■ **What you will do**:
Copy the lines exactly as they appear, starting with the first line of the records and ending with the line that contains "on each dimer".

───── Material provided

DFT results

Crystal, Case, Theory, Remark, Result
"Si(100)-(2×1), with one F on each dimer atom", "etch step (*Ge)(*Si)(*SiF)SiF + HF(g) → (*Ge)(*Si)SiF2 + *SiHF (HF breaking the Si-Si dimer bond; Ge in place of one of the site's Si neighbours), 1.18 nm² cell", transition-state theory on r2SCAN+rVV10, this method missed its lab check on barriers, "log10 of the rate of crossing the barrier in s⁻¹ (from the gas at 1 Torr, per free site, 25 °C) -15.7; log10 of the rate of crossing the barrier in s⁻¹ (from the gas at 1 Torr, per free site, 250 °C) -7.6; log10 of the rate of crossing the barrier in s⁻¹ (from the gas at 1 Torr, per free site, 600 °C) -3.2; log10 of the rate constant of crossing the barrier in s⁻¹ (from the adsorbed state, 25 °C) -12.7; log10 of the rate constant of crossing the barrier in s⁻¹ (from the adsorbed state, 250 °C) -1.9; log10 of the rate constant of crossing the barrier in s⁻¹ (from the adsorbed state, 600 °C) 3.9"
a-SiO₂ with 4.1 Si-CH₃ groups/nm², "etch step (*O)3Si(CH3) + H2O(g) → (*O)3Si(OH) + CH4(g) (H2O replacing CH3), scission of the 1.84 Å bond at the Si with starting bonds Si-O 1.61, 1.64, 1.66 Å and Si-C 1.84 Å, in-plane cell area 1.45 nm²", transition-state theory on RPBE//r2SCAN+rVV10, r2SCAN+rVV10 missed its lab check on barriers; may include the release of crowding strain; one patch of a glass that a learned potential made; one site of one small amorphous model, "log10 of the rate of crossing the barrier in s⁻¹ (from the gas at 1 Torr, per free site, 25 °C) -33.3; log10 of the rate of crossing the barrier in s⁻¹ (from the gas at 1 Torr, per free site, 250 °C) -18.2; log10 of the rate of crossing the barrier in s⁻¹ (from the gas at 1 Torr, per free site, 600 °C) -9.9"
adsorbate-free Si-terminated Ge(001) surface with 2×1 periodicity, "reaction Si2H6(g) → SiH3* + SiH3* (dissociative adsorption; the two halves go to the two atoms of one dimer) at whichever two nearby dimer atoms give the lowest path (bare Si and bare Si), 2.56 nm² surface cell", transition-state theory on rev-vdW-DF2//r2SCAN+rVV10, r2SCAN+rVV10 missed its lab check on barriers; a lower path may exist, "log10 of the rate of crossing the barrier in s⁻¹ (from the gas at 1 Torr, per free site, 300 °C) 0.1; log10 of the rate of crossing the barrier in s⁻¹ (from the gas at 1 Torr, per free site, 400 °C) 0.3; log10 of the rate of crossing the barrier in s⁻¹ (from the gas at 1 Torr, per free site, 500 °C) 0.5; log10 of the rate constant of crossing the barrier in s⁻¹ (from the adsorbed state, 300 °C) 6.5; log10 of the rate constant of crossing the barrier in s⁻¹ (from the adsorbed state, 400 °C) 7.3; log10 of the rate constant of crossing the barrier in s⁻¹ (from the adsorbed state, 500 °C) 8.0"
β-Si₃N₄(0001) surface with 6.0 Cl atoms and 6.0 NH groups per nm², "etch step (*N)2(*NH)SiCl + H2O(g) → (*N)2(*NH)Si(OH) + HCl(g) (H2O replacing Cl), 1.50 nm² surface cell", transition-state theory on HSE06-D3(BJ)//r2SCAN+rVV10, r2SCAN+rVV10 missed its lab check on barriers, "log10 of the rate of crossing the barrier in s⁻¹ (from the gas at 1 Torr, per free site, 25 °C) -20.7; log10 of the rate of crossing the barrier in s⁻¹ (from the gas at 1 Torr, per free site, 250 °C) -11.1; log10 of the rate of crossing the barrier in s⁻¹ (from the gas at 1 Torr, per free site, 600 °C) -5.9; log10 of the rate constant of crossing the barrier in s⁻¹ (from the adsorbed state, 25 °C) -14.3"
(100) surface of HfF₄, "ligand transfer F* + GeCl4 → Cl* + GeFCl3, which hands Cl to a top Hf atom (originally bonded to 6 F), 1.52 nm² surface cell", transition-state theory on rev-vdW-DF2//r2SCAN+rVV10, r2SCAN+rVV10 missed its lab check on barriers; the products lie above the transition state, "log10 of the rate of crossing the barrier in s⁻¹ (from the gas at 1 Torr, per free site, 150 °C) -3.4; log10 of the rate of crossing the barrier in s⁻¹ (from the gas at 1 Torr, per free site, 250 °C) -2.8; log10 of the rate of crossing the barrier in s⁻¹ (from the gas at 1 Torr, per free site, 350 °C) -2.3; log10 of the rate constant of crossing the barrier in s⁻¹ (from the adsorbed state, 150 °C) 4.3; log10 of the rate constant of crossing the barrier in s⁻¹ (from the adsorbed state, 250 °C) 5.7; log10 of the rate constant of crossing the barrier in s⁻¹ (from the adsorbed state, 350 °C) 6.7"
Cl-covered Ge(110), "reaction GeH4(g) + Cl* → H* + GeH3Cl(g) (exchange with a surface group; the two bonds swap partners) at a surface Ge atom, 1.36 nm² cell", transition-state theory on r2SCAN+rVV10, not checked against measurements; includes the strain of a crowded layer, "log10 of the rate of crossing the barrier in s⁻¹ (from the gas at 1 Torr, per free site, 300 °C) -12.7; log10 of the rate of crossing the barrier in s⁻¹ (from the gas at 1 Torr, per free site, 400 °C) -10.4; log10 of the rate of crossing the barrier in s⁻¹ (from the gas at 1 Torr, per free site, 500 °C) -8.7; log10 of the rate constant of crossing the barrier in s⁻¹ (from the adsorbed state, 300 °C) -5.8; log10 of the rate constant of crossing the barrier in s⁻¹ (from the adsorbed state, 400 °C) -3.4"
pristine wurtzite ZnO(10-10), "etch step CHF3(g) → CHF2 (on 1 O) + F (on 2 Zn) (CHF3 breaking its C-F bond), 1.34 nm² surface cell", transition-state theory on RPBE//r2SCAN+rVV10, not checked against measurements; a lower path may exist, "log10 of the rate of crossing the barrier in s⁻¹ (from the gas at 1 Torr, per free site, 25 °C) -34.2; log10 of the rate of crossing the barrier in s⁻¹ (from the gas at 1 Torr, per free site, 250 °C) -18.6; log10 of the rate of crossing the barrier in s⁻¹ (from the gas at 1 Torr, per free site, 600 °C) -10.1"
amorphous InGaZnO₄ with 6.9×10¹⁴ OH/cm², "reaction O-TaCl4* + H2O → O-TaCl3(OH)* + HCl (co-reactant's ligand exchange; following O-H* + TaCl5 → O-TaCl4* + HCl; the grafted Ta is bonded to one O and one OH of the surface), 1.16 nm² surface cell", transition-state theory on rev-vdW-DF2//r2SCAN+rVV10, r2SCAN+rVV10 missed its lab check on barriers; a higher saddle may lie on the way; one patch of a glass that a learned potential made, "log10 of the rate of crossing the barrier in s⁻¹ (from the gas at 1 Torr, per free site, 200 °C) 0.0; log10 of the rate of crossing the barrier in s⁻¹ (from the gas at 1 Torr, per free site, 300 °C) 0.4; log10 of the rate of crossing the barrier in s⁻¹ (from the gas at 1 Torr, per free site, 400 °C) 0.8"
bare alpha-MoO₃(010), "ligand transfer O* + TiF4 → O-TiF3* + F*, which hands F to a top Mo atom (originally bonded to 6 O), 1.29 nm² surface cell", transition-state theory on ωB97M-V//r2SCAN+rVV10, not checked against measurements; a lower path may exist; the slab may be too thin, "log10 of the rate of crossing the barrier in s⁻¹ (from the gas at 1 Torr, per free site, 150 °C) -7.6; log10 of the rate of crossing the barrier in s⁻¹ (from the gas at 1 Torr, per free site, 250 °C) -5.9; log10 of the rate of crossing the barrier in s⁻¹ (from the gas at 1 Torr, per free site, 350 °C) -4.8; log10 of the rate constant of crossing the barrier in s⁻¹ (from the adsorbed state, 150 °C) -1.2; log10 of the rate constant of crossing the barrier in s⁻¹ (from the adsorbed state, 250 °C) 1.3; log10 of the rate constant of crossing the barrier in s⁻¹ (from the adsorbed state, 350 °C) 3.1"
"fluorinated beta-Ga₂O₃(010), 11.6 F/nm²", "ligand transfer F* + SiCl4 → Cl* + SiFCl3, which hands Cl to a top Ga atom (originally bonded to 3 F and 2 O; already with 1 Cl in place of as many F), 1.37 nm² surface cell", transition-state theory on HSE06-D3(BJ)//r2SCAN+rVV10, "r2SCAN+rVV10 missed its lab check on barriers; a lower path may exist; the surface is metastable, as it has a lower form", "log10 of the rate of crossing the barrier in s⁻¹ (from the gas at 1 Torr, per free site, 150 °C) -8.0; log10 of the rate of crossing the barrier in s⁻¹ (from the gas at 1 Torr, per free site, 250 °C) -6.2; log10 of the rate of crossing the barrier in s⁻¹ (from the gas at 1 Torr, per free site, 350 °C) -5.0; log10 of the rate constant of crossing the barrier in s⁻¹ (from the adsorbed state, 150 °C) -3.4; log10 of the rate constant of crossing the barrier in s⁻¹ (from the adsorbed state, 250 °C) -0.3; log10 of the rate constant of crossing the barrier in s⁻¹ (from the adsorbed state, 350 °C) 1.8"
"α-phase Al₂O₃(0001) surface after hydroxylation, with an areal density of bridging OH of 15.3 nm⁻²", "reaction O-H* + Si2Cl6 → O-Si(SiCl3)Cl2* + HCl (first ligand exchange; SiCl3 = trichlorosilyl), 1.37 nm² surface cell", transition-state theory on HSE06-D3(BJ)//r2SCAN+rVV10, r2SCAN+rVV10 missed its lab check on barriers, "log10 of the rate of crossing the barrier in s⁻¹ (from the gas at 1 Torr, per free site, 100 °C) -1.1; log10 of the rate of crossing the barrier in s⁻¹ (from the gas at 1 Torr, per free site, 200 °C) -0.9; log10 of the rate of crossing the barrier in s⁻¹ (from the gas at 1 Torr, per free site, 300 °C) -0.7; log10 of the rate of crossing the barrier in s⁻¹ (from the gas at 1 Torr, per free site, 400 °C) -0.5"
"H-passivated Si(001)-2×1, except at the reaction site, with a single subsurface Sn atom just below that site", "reaction SiHCl3(g) → SiHCl2* + Cl* (dissociative adsorption) at the two atoms of one dimer (bare Si and bare Si), 2.36 nm² surface cell", transition-state theory on RPBE//r2SCAN+rVV10, r2SCAN+rVV10 missed its lab check on barriers, "log10 of the rate of crossing the barrier in s⁻¹ (from the gas at 1 Torr, per free site, 400 °C) -2.8; log10 of the rate of crossing the barrier in s⁻¹ (from the gas at 1 Torr, per free site, 600 °C) -1.8; log10 of the rate of crossing the barrier in s⁻¹ (from the gas at 1 Torr, per free site, 800 °C) -1.2; log10 of the rate of crossing the barrier in s⁻¹ (from the gas at 1 Torr, per free site, 1000 °C) -0.7"
(01-12) surface of InF₃, "ligand transfer F* + GeCl4 → Cl* + GeFCl3, which hands Cl to a top In atom (originally bonded to 6 F), 1.17 nm² surface cell", transition-state theory on r2SCAN+rVV10, this method missed its lab check on barriers, "log10 of the rate of crossing the barrier in s⁻¹ (from the gas at 1 Torr, per free site, 150 °C) 3.2; log10 of the rate of crossing the barrier in s⁻¹ (from the gas at 1 Torr, per free site, 250 °C) 2.8; log10 of the rate of crossing the barrier in s⁻¹ (from the gas at 1 Torr, per free site, 350 °C) 2.5; log10 of the rate constant of crossing the barrier in s⁻¹ (from the adsorbed state, 150 °C) 9.0; log10 of the rate constant of crossing the barrier in s⁻¹ (from the adsorbed state, 250 °C) 9.7; log10 of the rate constant of crossing the barrier in s⁻¹ (from the adsorbed state, 350 °C) 10.2"
fluorinated m-HfO₂(-111) with 18.3 F/nm², "ligand transfer F* + Zn(CH3)2 → CH3* + ZnF(CH3), which hands CH3 to a top Hf atom (originally bonded to 5 F and 3 O), 1.31 nm² surface cell", transition-state theory on r2SCAN+rVV10, "this method missed its lab check on barriers; a lower path may exist; the products lie above the transition state; the starting site has a lower form; the surface is metastable, as it has a lower form", "log10 of the rate of crossing the barrier in s⁻¹ (from the gas at 1 Torr, per free site, 150 °C) -3.2; log10 of the rate of crossing the barrier in s⁻¹ (from the gas at 1 Torr, per free site, 250 °C) -2.4; log10 of the rate of crossing the barrier in s⁻¹ (from the gas at 1 Torr, per free site, 350 °C) -1.8; log10 of the rate constant of crossing the barrier in s⁻¹ (from the adsorbed state, 150 °C) 2.7; log10 of the rate constant of crossing the barrier in s⁻¹ (from the adsorbed state, 250 °C) 4.4; log10 of the rate constant of crossing the barrier in s⁻¹ (from the adsorbed state, 350 °C) 5.5"
bare (100)-oriented MgO substrate, "etch step CH2F2(g) → CH2F (on 1 Mg and 1 O) + F (on 1 Mg) (CH2F2 breaking its C-F bond), 1.41 nm² surface cell", transition-state theory on HSE06-D3(BJ)//r2SCAN+rVV10, not checked against measurements, "log10 of the rate of crossing the barrier in s⁻¹ (from the gas at 1 Torr, per free site, 25 °C) -35.7; log10 of the rate of crossing the barrier in s⁻¹ (from the gas at 1 Torr, per free site, 250 °C) -19.6; log10 of the rate of crossing the barrier in s⁻¹ (from the gas at 1 Torr, per free site, 600 °C) -10.8; log10 of the rate constant of crossing the barrier in s⁻¹ (from the adsorbed state, 25 °C) -30.4; log10 of the rate constant of crossing the barrier in s⁻¹ (from the adsorbed state, 250 °C) -12.1; log10 of the rate constant of crossing the barrier in s⁻¹ (from the adsorbed state, 600 °C) -2.3"
clean Si(001)-2×1 with one C atom just underneath the site, "reaction SiH3CH3(g) → SiH2CH3* + H* (dissociative adsorption) at the two atoms of one dimer (bare Si and bare Si), 2.36 nm² surface cell", transition-state theory on HSE06-D3(BJ)//r2SCAN+rVV10, r2SCAN+rVV10 missed its lab check on barriers, "log10 of the rate of crossing the barrier in s⁻¹ (from the gas at 1 Torr, per free site, 400 °C) 4.5; log10 of the rate of crossing the barrier in s⁻¹ (from the gas at 1 Torr, per free site, 600 °C) 3.9; log10 of the rate of crossing the barrier in s⁻¹ (from the gas at 1 Torr, per free site, 800 °C) 3.6; log10 of the rate of crossing the barrier in s⁻¹ (from the gas at 1 Torr, per free site, 1000 °C) 3.4; log10 of the rate constant of crossing the barrier in s⁻¹ (from the adsorbed state, 400 °C) 9.5; log10 of the rate constant of crossing the barrier in s⁻¹ (from the adsorbed state, 600 °C) 10.0"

──────────

■ **Answer box**:
DFT results

Crystal, Case, Theory, Remark, Result
"Si(100)-(2×1), with one F on each dimer atom", "etch step (*Ge)(*Si)(*SiF)SiF + HF(g) → (*Ge)(*Si)SiF2 + *SiHF (HF breaking the Si-Si dimer bond; Ge in place of one of the site's Si neighbours), 1.18 nm² cell", transition-state theory on r2SCAN+rVV10, this method missed its lab check on barriers, "log10 of the rate of crossing the barrier in s⁻¹ (from the gas at 1 Torr, per free site, 25 °C) -15.7; log10 of the rate of crossing the barrier in s⁻¹ (from the gas at 1 Torr, per free site, 250 °C) -7.6; log10 of the rate of crossing the barrier in s⁻¹ (from the gas at 1 Torr, per free site, 600 °C) -3.2; log10 of the rate constant of crossing the barrier in s⁻¹ (from the adsorbed state, 25 °C) -12.7; log10 of the rate constant of crossing the barrier in s⁻¹ (from the adsorbed state, 250 °C) -1.9; log10 of the rate constant of crossing the barrier in s⁻¹ (from the adsorbed state, 600 °C) 3.9"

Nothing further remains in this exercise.